Assigned task:
Give back the full data character for character.

Stored items
++++++++++++++++++++

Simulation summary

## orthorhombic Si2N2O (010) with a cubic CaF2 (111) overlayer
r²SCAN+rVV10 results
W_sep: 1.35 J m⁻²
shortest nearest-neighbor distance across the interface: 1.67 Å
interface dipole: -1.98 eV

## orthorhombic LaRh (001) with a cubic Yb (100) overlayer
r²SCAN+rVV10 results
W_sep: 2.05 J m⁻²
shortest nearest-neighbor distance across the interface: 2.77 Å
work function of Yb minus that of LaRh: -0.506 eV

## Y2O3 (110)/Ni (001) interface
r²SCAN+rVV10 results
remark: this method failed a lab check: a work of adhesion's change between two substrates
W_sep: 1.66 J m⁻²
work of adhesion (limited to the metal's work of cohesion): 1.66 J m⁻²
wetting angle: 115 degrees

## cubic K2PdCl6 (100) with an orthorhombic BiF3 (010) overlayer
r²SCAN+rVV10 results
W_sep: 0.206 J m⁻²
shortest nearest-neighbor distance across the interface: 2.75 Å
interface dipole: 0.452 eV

++++++++++++++++++++

Task response:
Simulation summary

## orthorhombic Si2N2O (010) with a cubic CaF2 (111) overlayer
r²SCAN+rVV10 results
W_sep: 1.35 J m⁻²
shortest nearest-neighbor distance across the interface: 1.67 Å
interface dipole: -1.98 eV

## orthorhombic LaRh (001) with a cubic Yb (100) overlayer
r²SCAN+rVV10 results
W_sep: 2.05 J m⁻²
shortest nearest-neighbor distance across the interface: 2.77 Å
work function of Yb minus that of LaRh: -0.506 eV

## Y2O3 (110)/Ni (001) interface
r²SCAN+rVV10 results
remark: this method failed a lab check: a work of adhesion's change between two substrates
W_sep: 1.66 J m⁻²
work of adhesion (limited to the metal's work of cohesion): 1.66 J m⁻²
wetting angle: 115 degrees

## cubic K2PdCl6 (100) with an orthorhombic BiF3 (010) overlayer
r²SCAN+rVV10 results
W_sep: 0.206 J m⁻²
shortest nearest-neighbor distance across the interface: 2.75 Å
interface dipole: 0.452 eV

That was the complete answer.